■ **Work to be completed**:
Go through the entries below and print, exactly, the lines starting at the one with "We ran r²SCAN+rVV10//rev-vdW-DF2 on scission" and ending at the one with "When the cleavage", keeping both ends and no others.

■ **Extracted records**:
First-principles data

We ran r²SCAN+rVV10//rev-vdW-DF2 on the reaction Ni(CH2CHCH)* → Ni* + CH2CHCH* on Ni-terminated δ-Ni2Si(100) (axes b < a < c) (remark: this method puts whole depositions too far uphill) and found that its ΔE_rxn (species adsorbed separately) is 0.24 eV.
We ran r²SCAN+rVV10//rev-vdW-DF2 on scission of surface-bound CCHC into surface-bound CHC and a carbon adatom on Rh(211) (remark: not checked against measurements; the slab's lower magnetic state isn't used) and found that its ΔE_rxn (species adsorbed separately) is -1.07 eV.
When BN* dissociation to B* and N* on the Ru(101̄5) surface is calculated with rev-vdW-DF2 (remark: not checked against measurements), the ΔE_rxn (species adsorbed separately) is 0.13 eV.
When the cleavage of one Al–Br bond in adsorbed Al(N(CH₃)₂)Br₂ to give adsorbed Al(N(CH₃)₂)Br and Br on Al-terminated Al₃Ta(110) is calculated with r²SCAN+rVV10//rev-vdW-DF2 (remark: this method puts whole depositions too far uphill), the ΔE_rxn (species adsorbed separately) is 0.47 eV.
When the reaction Ti-O + HF → Ti-F + H-O of one molecule with one Ti-O bond in amorphous TiO2 (at one 1.79 Å bond picked for a low product, with the attacked Ti bonded to 5 O, and the leaving O to 2 Ti at an angle of 138° to the bond) is calculated with r²SCAN on r²SCAN+rVV10 geometries (remark: the same calculation in r2SCAN+rVV10 missed its lab check on reaction energies; a learned potential made the glass; other bonds change too; the search is unsure in glasses with a metal; the attacked bond doesn't fully break), the ΔE_rxn (vs. free molecule + empty glass, negative = favourable) is -1.15 eV.
We ran rev-vdW-DF2 on the CoCl* + H* → Co* + HCl* step on the Si-terminated (111) facet of CoSi₂ (remark: this method puts whole depositions too far uphill) and found that its ΔE_rxn (species adsorbed separately) is 1.06 eV.
When the etch step (*Ge)2(*GeCl)GeCl + Cl(g) → (*Ge)2GeCl2 + *GeCl• (Cl• breaking the Ge-Ge dimer bond) on Ge(100)-(2×1), with one Cl on each dimer atom (1.28 nm² cell) is calculated with r²SCAN+rVV10 (remark: not checked against measurements; without the halogen atom's spin-orbit coupling), the product energy with respect to the separated reactants is -1.74 eV.
When the reaction Ru(cymene)(chd) → Ru(cymene)* + chd* (with further changes of bonds; Ru(cymene)(chd) = (1,3-cyclohexadiene)(p-cymene)ruthenium) on clean TiSi₂(001) with the C54 structure (1.57 nm² periodic slab model) is calculated with rev-vdW-DF2//r²SCAN+rVV10 (remark: not checked against measurements; the slab has a lower form), the reaction energy from the separated reactants to the adsorbed products is -3.61 eV.
We ran ωB97M-V//r²SCAN+rVV10 on the reaction O-[C4H12NSi]* + HfCp2Me2 → O-Hf(C5H5)2Me* + [C4H12NSi]Me (HfCp2Me2 = bis(cyclopentadienyl)dimethylhafnium) at a full inhibitor layer of bis(dimethylamino)dimethylsilane (bound by SiMe2(NMe2)2 + H* → SiC4H12N* + C2H7N; 1.7 per nm²), less one molecule per cell, on amorphous HfO₂ with 6.7×10¹⁴ OH/cm² (1.19 nm² periodic slab model) (remark: not checked against measurements; one patch of a glass that a learned potential made; other bonds change too) and found that its reaction energy from the separated reactants to the adsorbed products is -1.03 eV and its overall reaction energy, separated reactants to separated products is -0.20 eV.
When the Ir(211) surface step from IrO(acac)* to Ir(acac)* + O* (acac: acetylacetonate) is calculated with rev-vdW-DF2 (remark: this method puts whole depositions too far uphill), the ΔE_rxn (species adsorbed separately) is -0.40 eV.
When the reaction Ta-O + H2O → Ta-OH + H-O of one molecule with one Ta-O bond in amorphous Ta₂O₅ network (one site picked for a low-lying product, d(Ta–O) = 1.92 Å, ∠Ta–O–Ta = 143°, attacked Ta bound to 6 O, leaving O to 2 Ta) is calculated with r²SCAN on r²SCAN+rVV10 geometries (remark: the same calculation in r2SCAN+rVV10 missed its lab check on reaction energies; a learned potential made the glass; other bonds change too; the search is unsure in glasses with a metal; the attacked bond doesn't fully break), the ΔE_rxn (vs. free molecule + empty glass, negative = favourable) is -1.09 eV.
We ran r²SCAN+rVV10//rev-vdW-DF2 on the reaction Mo(CH2CHCHCH2)* + O* → Mo(CH2CHCCH2)* + OH* on Mo(110) (remark: this method puts whole depositions too far uphill; a bond is so stretched that an adsorbate may be little more than its pieces) and found that its ΔE_rxn (species adsorbed separately) is 0.97 eV.
When the reaction Ru(Me-amd)2(CO)* → Ru(Me-amd)2* + CO* on Al-terminated RuAl(100) (Me-amd: N,N'-dimethylacetamidinate) is calculated with RPBE//rev-vdW-DF2 (remark: this method puts whole depositions too far uphill), the ΔE_rxn (species adsorbed separately) is 1.45 eV.
We ran rev-vdW-DF2 on r²SCAN+rVV10 geometries on the reaction Si-O + H2O → Si-OH + H-O of one molecule with one Si-O bond in BSG oxide with a 4:15 B-to-Si atomic ratio (simulation cell Si₃₀B₈O₇₂) (at one 1.63 Å bond picked for a low transition state and for a low product, with the attacked Si bonded to 4 O, and the leaving O to 1 B and 1 Si at an angle of 137° to the bond) (remark: the same calculation in r2SCAN+rVV10 missed its lab check on reaction energies; the glass is a bond-switching model) and found that its ΔE_rxn (vs. free molecule + empty glass, negative = favourable) is -0.63 eV.
We ran RPBE//rev-vdW-DF2 on the reaction Pt(cyclo[CCHCHCHCH])* → Pt* + cyclo[CCHCHCHCH]* on Si-terminated PtSi(011) (axes b < a < c) (remark: this method puts whole depositions too far uphill) and found that its ΔE_rxn (species adsorbed separately) is 0.31 eV.
When the etch step F2(g) → F (on 1 Al) + F (on 1 N) (F2 breaking its F-F bond) on bare AlN(101̄0) slab (lateral cell size: 0.93 nm²) is calculated with rev-vdW-DF2//r²SCAN+rVV10 (remark: not checked against measurements), the energy of reaction (infinitely separated reactants to product) is -5.99 eV.
When the splitting of CH₃OH* into CH₃* and OH* on the Mo₃Si(110) surface with silicon as the outermost layer is calculated with RPBE//rev-vdW-DF2 (remark: not checked against measurements), the ΔE_rxn (species adsorbed separately) is -1.19 eV.
When the reaction HfI4 → HfI3* + I* on hydroxylated monoclinic ZrO₂(1̄11) with 4.5 bridging OH nm⁻² (1.33 nm² periodic slab model) is calculated with HSE06-D3(BJ)//r²SCAN+rVV10 (remark: not checked against measurements), the reaction energy from the separated reactants to the adsorbed products is -4.15 eV.
We ran rev-vdW-DF2 on the reaction Ir(EtCp)(cod)* → Ir(cod)* + (EtCp)* on Al/Ir-terminated IrAl(110) (cod: 1,5-cyclooctadiene) (remark: this method puts whole depositions too far uphill) and found that its ΔE_rxn (species adsorbed separately) is -2.02 eV.
We ran r²SCAN+rVV10//rev-vdW-DF2 on the surface step PF* -> F* + P* on MnP-type RhSi (011), Si-terminated, in the b < a < c axis setting (remark: not checked against measurements) and found that its ΔE_rxn (species adsorbed separately) is -1.43 eV.
We ran rev-vdW-DF2 on r²SCAN+rVV10 geometries on the reaction Si-CH3 + H2O → Si-OH + CH4 of one molecule with one Si-CH3 bond in porous organosilicate glass (SiCOH) with two methyl groups to three Si (modelled as Si27C18O45H54) (at one 1.84 Å bond picked for a low transition state, with the attacked Si bonded to 3 O and 1 C, and the leaving C to 3 H and 1 Si at angles of 110°, 111° and 111° to the bond) (remark: the same calculation in r2SCAN+rVV10 missed its lab check on reaction energies; the glass is a bond-switching model; includes a lasting rearrangement of the glass) and found that its ΔEr (free gas + empty glass → reacted glass + free gaseous byproduct, < 0 if favorable) is -1.05 eV.
We ran r²SCAN+rVV10//rev-vdW-DF2 on the reaction Al(C2H5)2(EtCp)* → Al(C2H5)(EtCp)* + C2H5* on Al/Co-terminated CoAl(110) (remark: this method puts whole depositions too far uphill; the program warned about an electronic state; the slab's lower magnetic state isn't used) and found that its ΔE_rxn (species adsorbed separately) is -0.50 eV.
We ran rev-vdW-DF2 on TiH(NH₂)Cl* dissociation into TiHCl* and NH₂* on the N/Ti-terminated TiN(100) surface (remark: this method puts whole depositions too far uphill) and found that its ΔE_rxn (species adsorbed separately) is 1.48 eV.
When the reaction [C4H9S]* + Hf(NMe2)4 → NMe2* + [C4H9S]Hf(NMe2)3 (Hf(NMe2)4 = tetrakis(dimethylamido)hafnium) at a full inhibitor layer of butanethiol (bound by BuSH → C4H9S* + ½ H2; 5.6 per nm²), less one molecule per cell, on bare Cu(110) (1.08 nm² cell) is calculated with rev-vdW-DF2//r²SCAN+rVV10 (remark: not checked against measurements; a surface atom is drawn up, over an unknown barrier), the overall reaction energy, separated reactants to separated products is 1.99 eV.
We ran rev-vdW-DF2 on the reaction Co(iPr-dad)* → Co(CH3CH(CH3)NCHCNCH(CH3)CH3)* + H* on Co/Si-terminated CoSi(100) (iPr-dad: 1,4-diisopropyl-1,4-diazabutadiene) (remark: this method puts whole depositions too far uphill) and found that its ΔE_rxn (species adsorbed separately) is -0.04 eV.
We ran RPBE//rev-vdW-DF2 on the elementary step MoCl₅* + H* → MoCl₄* + HCl* on β-Mo₂N(001) with mixed Mo/N termination (remark: this method puts whole depositions too far uphill) and found that its ΔE_rxn (species adsorbed separately) is 1.04 eV.
When the reaction O-H* + B2H6 → O-BH2* + BH3* + H2 (with further changes of bonds) on a-Si₂N₂O with mixed termination (1.7 NH₂ + 3.4 OH + 3.4 NH per nm²) (1.18 nm² periodic slab model) is calculated with optB88-vdW//r²SCAN+rVV10 (remark: not checked against measurements; its edge-sharing tetrahedra may be unusually reactive; one patch of a glass that a learned potential made; other bonds change too; the slab has a lower form), the overall reaction energy, separated reactants to separated products is -0.60 eV.
When the formation of Al(CH₃CH(CH₂)CH₃)* and F* from Al(CH₃CH(CH₂)CH₃)F* on the Al-terminated (110) facet of Al₃Ti is calculated with r²SCAN+rVV10//rev-vdW-DF2 (remark: this method puts whole depositions too far uphill), the ΔE_rxn (species adsorbed separately) is 0.47 eV.
When the reaction CF3COOH → C2OF3* + O* + H* (in which further bonds part too) on W (110), bare (1.13 nm² periodic slab model) is calculated with rev-vdW-DF2//r²SCAN+rVV10 (remark: not checked against measurements; other bonds change too), the energy of the adsorbed products relative to the separated reactants, with surface annealing is -4.83 eV.
When the reaction Ta(HI)N* → TaN* + HI* on N-terminated ε-TaN(10-11) is calculated with optB88-vdW//rev-vdW-DF2 (remark: this method puts whole depositions too far uphill), the ΔE_rxn (species adsorbed separately) is -0.33 eV.
When *CHNH₂ → *CHNH + *H on the Si/Ti-terminated Ti₅Si₃(0001) facet is calculated with RPBE//rev-vdW-DF2 (remark: not checked against measurements; the program warned about an electronic state; its magnetic state may differ from rev-vdW-DF2's), the ΔE_rxn (species adsorbed separately) is -1.50 eV.
When the reaction Co(Cp)* → Co* + (Cp)* on Co(0001) is calculated with rev-vdW-DF2 (remark: this method puts whole depositions too far uphill), the ΔE_rxn (species adsorbed separately) is 0.11 eV.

■ **Answer space**:
We ran r²SCAN+rVV10//rev-vdW-DF2 on scission of surface-bound CCHC into surface-bound CHC and a carbon adatom on Rh(211) (remark: not checked against measurements; the slab's lower magnetic state isn't used) and found that its ΔE_rxn (species adsorbed separately) is -1.07 eV.
When BN* dissociation to B* and N* on the Ru(101̄5) surface is calculated with rev-vdW-DF2 (remark: not checked against measurements), the ΔE_rxn (species adsorbed separately) is 0.13 eV.
When the cleavage of one Al–Br bond in adsorbed Al(N(CH₃)₂)Br₂ to give adsorbed Al(N(CH₃)₂)Br and Br on Al-terminated Al₃Ta(110) is calculated with r²SCAN+rVV10//rev-vdW-DF2 (remark: this method puts whole depositions too far uphill), the ΔE_rxn (species adsorbed separately) is 0.47 eV.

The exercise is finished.